**ASSIGNMENT**: Gather all lines from the material that contain the word "both".

# # # # # # #

Simulation summary

## V2WSi3Ge3 (C2, #5)
vdW-DF3-opt1 results
remark: doubtful: it includes the strain energy of another functional's geometry
energy of mixing ΔE_mix (reference states: V2WSi6 and V2WGe6, both in space group C222): 31.08 meV atom⁻¹

## V2WSiGe5 (P1)
vdW-DF3-opt1 results
remark: doubtful: it includes the strain energy of another functional's geometry
energy of mixing ΔE_mix (reference states: V2WSi6 and V2WGe6, both in space group C222): 15.34 meV atom⁻¹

# # # # # # #

**RESPONSE AREA**:
energy of mixing ΔE_mix (reference states: V2WSi6 and V2WGe6, both in space group C222): 31.08 meV atom⁻¹
energy of mixing ΔE_mix (reference states: V2WSi6 and V2WGe6, both in space group C222): 15.34 meV atom⁻¹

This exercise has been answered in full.